Aim of the exercise — Scan the records for "structures" and copy each line that contains it.

[Saved entries]

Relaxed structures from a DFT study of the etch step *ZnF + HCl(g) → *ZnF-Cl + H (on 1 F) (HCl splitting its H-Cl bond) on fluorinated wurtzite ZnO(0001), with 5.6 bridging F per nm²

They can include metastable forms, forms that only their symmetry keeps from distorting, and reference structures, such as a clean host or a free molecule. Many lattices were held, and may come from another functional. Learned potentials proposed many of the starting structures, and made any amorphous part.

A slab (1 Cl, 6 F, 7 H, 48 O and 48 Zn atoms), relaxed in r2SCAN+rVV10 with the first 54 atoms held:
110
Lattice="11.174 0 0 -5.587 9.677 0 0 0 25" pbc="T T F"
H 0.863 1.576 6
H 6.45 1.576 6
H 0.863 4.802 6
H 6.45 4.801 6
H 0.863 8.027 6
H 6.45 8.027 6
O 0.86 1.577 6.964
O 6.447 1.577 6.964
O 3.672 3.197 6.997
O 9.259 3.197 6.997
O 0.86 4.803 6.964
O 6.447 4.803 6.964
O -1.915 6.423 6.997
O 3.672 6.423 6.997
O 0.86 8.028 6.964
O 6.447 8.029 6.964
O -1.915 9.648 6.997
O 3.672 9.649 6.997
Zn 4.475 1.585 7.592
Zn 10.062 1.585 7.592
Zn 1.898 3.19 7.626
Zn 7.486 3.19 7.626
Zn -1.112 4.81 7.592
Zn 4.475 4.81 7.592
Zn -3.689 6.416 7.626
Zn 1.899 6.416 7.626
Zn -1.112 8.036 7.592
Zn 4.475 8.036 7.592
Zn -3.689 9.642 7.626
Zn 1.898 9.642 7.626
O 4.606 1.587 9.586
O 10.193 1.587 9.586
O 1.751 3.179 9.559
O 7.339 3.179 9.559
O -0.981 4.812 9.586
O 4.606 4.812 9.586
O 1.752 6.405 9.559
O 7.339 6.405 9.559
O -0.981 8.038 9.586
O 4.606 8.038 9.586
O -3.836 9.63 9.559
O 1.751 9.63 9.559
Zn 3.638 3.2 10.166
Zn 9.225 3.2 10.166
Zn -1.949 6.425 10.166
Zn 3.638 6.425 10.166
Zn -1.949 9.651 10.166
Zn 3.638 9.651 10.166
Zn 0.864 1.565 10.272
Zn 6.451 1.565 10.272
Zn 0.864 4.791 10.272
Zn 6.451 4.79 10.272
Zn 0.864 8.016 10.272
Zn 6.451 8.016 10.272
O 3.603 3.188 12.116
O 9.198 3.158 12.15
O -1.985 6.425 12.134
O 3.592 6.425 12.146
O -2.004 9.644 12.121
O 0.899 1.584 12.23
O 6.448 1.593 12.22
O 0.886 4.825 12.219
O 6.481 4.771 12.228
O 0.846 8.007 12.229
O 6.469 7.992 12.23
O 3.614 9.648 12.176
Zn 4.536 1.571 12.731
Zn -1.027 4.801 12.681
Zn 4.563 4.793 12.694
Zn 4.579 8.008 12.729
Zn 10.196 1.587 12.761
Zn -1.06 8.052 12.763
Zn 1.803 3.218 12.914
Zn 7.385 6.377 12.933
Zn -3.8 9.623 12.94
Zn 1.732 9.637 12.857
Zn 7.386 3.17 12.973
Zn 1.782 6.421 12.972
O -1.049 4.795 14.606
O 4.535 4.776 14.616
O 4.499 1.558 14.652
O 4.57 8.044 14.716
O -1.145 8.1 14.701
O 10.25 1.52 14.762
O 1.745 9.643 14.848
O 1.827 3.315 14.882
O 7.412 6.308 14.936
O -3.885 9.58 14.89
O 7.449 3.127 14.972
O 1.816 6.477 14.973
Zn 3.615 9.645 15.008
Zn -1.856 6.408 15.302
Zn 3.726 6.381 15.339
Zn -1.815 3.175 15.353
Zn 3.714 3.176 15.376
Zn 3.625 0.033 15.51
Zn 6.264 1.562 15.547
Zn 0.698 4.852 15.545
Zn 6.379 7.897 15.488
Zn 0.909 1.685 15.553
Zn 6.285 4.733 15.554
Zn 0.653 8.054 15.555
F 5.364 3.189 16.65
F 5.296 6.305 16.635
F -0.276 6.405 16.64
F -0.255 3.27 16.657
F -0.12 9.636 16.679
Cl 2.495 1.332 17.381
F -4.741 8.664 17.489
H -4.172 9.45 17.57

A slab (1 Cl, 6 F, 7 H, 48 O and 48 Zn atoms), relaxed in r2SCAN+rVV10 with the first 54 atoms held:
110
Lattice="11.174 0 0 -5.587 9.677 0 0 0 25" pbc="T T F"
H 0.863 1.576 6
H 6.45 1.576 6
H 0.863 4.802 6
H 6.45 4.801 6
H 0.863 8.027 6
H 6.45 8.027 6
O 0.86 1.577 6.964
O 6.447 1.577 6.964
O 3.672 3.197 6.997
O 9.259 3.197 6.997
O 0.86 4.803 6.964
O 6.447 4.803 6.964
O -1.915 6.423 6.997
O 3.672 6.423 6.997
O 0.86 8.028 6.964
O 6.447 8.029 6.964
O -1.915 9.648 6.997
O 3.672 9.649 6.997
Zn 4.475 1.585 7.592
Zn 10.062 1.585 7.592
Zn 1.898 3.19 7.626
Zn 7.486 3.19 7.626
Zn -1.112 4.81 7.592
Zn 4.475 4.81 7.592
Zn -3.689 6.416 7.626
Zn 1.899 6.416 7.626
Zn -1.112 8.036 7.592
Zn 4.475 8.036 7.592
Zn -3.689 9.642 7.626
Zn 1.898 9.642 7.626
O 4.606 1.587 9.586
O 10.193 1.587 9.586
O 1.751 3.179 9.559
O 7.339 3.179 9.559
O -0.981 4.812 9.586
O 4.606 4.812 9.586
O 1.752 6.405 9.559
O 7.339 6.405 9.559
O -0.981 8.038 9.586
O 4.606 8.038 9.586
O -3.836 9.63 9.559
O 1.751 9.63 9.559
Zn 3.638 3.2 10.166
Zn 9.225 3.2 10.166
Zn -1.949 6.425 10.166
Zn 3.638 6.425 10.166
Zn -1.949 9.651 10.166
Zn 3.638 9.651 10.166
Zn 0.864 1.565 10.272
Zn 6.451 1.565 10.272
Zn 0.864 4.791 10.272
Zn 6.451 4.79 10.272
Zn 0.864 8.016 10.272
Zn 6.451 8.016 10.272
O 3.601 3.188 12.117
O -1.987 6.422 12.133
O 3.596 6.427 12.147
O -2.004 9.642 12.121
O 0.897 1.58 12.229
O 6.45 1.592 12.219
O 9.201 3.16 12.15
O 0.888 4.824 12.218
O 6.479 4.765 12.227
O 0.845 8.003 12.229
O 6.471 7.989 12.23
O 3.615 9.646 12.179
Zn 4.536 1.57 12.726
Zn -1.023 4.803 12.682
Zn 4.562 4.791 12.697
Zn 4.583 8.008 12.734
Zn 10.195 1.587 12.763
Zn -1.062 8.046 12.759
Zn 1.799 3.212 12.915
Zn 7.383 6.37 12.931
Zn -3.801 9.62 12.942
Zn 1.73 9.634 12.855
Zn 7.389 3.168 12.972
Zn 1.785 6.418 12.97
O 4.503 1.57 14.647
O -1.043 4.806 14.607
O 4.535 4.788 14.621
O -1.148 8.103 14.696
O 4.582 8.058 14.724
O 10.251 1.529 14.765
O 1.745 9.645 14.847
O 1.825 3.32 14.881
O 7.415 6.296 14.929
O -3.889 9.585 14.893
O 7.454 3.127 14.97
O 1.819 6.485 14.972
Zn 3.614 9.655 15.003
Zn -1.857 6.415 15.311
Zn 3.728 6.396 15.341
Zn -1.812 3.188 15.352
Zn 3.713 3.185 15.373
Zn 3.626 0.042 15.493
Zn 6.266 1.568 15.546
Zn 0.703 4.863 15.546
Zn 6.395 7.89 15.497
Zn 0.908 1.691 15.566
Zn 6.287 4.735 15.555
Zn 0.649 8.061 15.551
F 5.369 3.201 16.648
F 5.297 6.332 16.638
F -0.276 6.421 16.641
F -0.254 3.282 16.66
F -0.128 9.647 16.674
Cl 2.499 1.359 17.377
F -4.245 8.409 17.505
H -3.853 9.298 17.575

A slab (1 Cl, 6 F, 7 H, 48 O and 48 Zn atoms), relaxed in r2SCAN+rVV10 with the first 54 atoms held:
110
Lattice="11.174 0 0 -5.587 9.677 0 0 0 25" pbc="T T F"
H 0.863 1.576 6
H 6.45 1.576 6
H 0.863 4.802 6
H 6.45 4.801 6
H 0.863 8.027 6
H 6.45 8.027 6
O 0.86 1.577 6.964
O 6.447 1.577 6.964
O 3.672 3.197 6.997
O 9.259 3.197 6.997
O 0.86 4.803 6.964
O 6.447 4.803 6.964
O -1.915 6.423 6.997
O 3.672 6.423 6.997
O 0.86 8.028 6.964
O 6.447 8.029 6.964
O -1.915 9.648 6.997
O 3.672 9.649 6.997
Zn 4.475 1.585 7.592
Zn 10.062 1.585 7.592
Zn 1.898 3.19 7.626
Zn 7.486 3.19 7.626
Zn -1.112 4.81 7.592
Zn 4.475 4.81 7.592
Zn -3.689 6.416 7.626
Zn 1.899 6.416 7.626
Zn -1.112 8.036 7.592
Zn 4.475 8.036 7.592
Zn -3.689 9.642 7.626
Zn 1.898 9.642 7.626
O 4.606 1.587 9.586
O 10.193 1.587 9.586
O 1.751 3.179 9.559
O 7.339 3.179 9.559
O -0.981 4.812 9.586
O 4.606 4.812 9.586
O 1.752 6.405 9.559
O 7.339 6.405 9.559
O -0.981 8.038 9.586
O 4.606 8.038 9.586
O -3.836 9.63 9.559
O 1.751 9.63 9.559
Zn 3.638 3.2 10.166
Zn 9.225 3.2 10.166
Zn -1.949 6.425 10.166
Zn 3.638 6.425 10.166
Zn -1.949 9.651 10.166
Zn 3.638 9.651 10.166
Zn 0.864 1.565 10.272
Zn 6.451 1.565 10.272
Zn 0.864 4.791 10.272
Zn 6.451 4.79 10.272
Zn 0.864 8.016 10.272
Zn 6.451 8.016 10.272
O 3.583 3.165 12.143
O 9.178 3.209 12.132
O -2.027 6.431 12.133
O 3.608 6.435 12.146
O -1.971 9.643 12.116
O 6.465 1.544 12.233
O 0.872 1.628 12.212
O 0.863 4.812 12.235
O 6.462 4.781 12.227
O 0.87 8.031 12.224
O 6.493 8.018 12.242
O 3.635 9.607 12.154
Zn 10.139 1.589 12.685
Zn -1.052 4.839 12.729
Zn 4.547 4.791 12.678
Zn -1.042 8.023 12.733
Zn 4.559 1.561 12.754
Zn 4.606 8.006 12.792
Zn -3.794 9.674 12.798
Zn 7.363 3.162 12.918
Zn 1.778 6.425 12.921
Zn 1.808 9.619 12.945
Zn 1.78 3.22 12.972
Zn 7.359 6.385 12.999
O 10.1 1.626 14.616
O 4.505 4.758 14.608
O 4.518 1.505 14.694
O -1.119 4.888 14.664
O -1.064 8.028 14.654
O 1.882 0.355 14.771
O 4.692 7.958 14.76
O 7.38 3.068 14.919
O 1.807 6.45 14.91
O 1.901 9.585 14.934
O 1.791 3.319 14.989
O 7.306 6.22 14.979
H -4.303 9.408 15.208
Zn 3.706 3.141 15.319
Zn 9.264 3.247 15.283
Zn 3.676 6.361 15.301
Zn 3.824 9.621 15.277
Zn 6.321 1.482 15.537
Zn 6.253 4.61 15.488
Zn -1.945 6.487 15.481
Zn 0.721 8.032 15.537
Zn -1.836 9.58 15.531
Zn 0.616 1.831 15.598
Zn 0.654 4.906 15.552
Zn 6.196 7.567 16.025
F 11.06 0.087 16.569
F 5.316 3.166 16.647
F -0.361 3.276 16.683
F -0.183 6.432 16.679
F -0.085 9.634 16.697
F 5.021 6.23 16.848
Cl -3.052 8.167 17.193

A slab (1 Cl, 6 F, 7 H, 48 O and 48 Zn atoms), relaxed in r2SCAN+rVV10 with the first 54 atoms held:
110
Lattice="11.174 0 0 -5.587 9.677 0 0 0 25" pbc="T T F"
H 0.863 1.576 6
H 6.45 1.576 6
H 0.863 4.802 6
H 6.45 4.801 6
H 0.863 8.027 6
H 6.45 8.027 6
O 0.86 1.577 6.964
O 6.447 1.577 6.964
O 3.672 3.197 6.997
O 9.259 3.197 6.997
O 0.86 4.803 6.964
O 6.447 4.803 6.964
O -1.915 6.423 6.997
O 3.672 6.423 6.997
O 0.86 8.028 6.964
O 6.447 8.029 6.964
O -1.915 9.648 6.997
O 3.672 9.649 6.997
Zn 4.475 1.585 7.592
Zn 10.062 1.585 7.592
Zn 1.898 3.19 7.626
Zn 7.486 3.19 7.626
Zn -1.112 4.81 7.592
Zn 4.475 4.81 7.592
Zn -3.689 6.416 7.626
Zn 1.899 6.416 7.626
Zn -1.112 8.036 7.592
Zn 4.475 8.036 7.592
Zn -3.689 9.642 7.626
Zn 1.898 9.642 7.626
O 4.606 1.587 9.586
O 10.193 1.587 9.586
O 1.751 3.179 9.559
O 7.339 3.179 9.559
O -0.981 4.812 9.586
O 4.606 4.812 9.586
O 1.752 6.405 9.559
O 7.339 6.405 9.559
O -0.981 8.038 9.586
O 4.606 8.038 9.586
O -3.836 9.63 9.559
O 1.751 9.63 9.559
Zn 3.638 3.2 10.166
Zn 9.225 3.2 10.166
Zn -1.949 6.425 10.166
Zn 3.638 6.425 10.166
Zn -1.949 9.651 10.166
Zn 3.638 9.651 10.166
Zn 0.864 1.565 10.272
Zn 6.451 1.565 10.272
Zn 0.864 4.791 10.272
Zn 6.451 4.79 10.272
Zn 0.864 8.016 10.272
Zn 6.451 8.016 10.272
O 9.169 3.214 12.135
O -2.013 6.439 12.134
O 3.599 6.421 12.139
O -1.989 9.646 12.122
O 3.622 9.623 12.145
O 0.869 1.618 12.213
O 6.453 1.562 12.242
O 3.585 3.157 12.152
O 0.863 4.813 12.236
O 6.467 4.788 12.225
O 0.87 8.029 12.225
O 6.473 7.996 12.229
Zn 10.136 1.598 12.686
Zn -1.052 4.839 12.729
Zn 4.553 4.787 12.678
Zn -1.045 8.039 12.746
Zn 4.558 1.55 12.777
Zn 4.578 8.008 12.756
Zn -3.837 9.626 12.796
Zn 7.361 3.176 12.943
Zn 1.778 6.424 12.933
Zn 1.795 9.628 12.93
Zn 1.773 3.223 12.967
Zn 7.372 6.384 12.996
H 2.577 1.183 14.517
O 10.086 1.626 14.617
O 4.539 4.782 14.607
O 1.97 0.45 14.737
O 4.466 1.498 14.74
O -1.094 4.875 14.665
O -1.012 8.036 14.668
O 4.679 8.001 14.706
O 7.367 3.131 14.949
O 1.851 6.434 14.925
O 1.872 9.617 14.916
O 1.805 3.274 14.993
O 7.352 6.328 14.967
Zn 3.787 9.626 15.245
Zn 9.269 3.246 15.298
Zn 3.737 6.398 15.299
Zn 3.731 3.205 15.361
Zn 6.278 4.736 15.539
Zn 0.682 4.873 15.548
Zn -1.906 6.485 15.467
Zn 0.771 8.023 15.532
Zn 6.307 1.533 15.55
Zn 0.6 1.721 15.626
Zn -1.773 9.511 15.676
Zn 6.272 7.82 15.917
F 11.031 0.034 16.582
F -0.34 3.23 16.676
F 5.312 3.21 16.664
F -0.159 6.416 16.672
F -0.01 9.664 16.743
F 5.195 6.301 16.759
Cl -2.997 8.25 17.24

Reply to the task —
Relaxed structures from a DFT study of the etch step *ZnF + HCl(g) → *ZnF-Cl + H (on 1 F) (HCl splitting its H-Cl bond) on fluorinated wurtzite ZnO(0001), with 5.6 bridging F per nm²
They can include metastable forms, forms that only their symmetry keeps from distorting, and reference structures, such as a clean host or a free molecule. Many lattices were held, and may come from another functional. Learned potentials proposed many of the starting structures, and made any amorphous part.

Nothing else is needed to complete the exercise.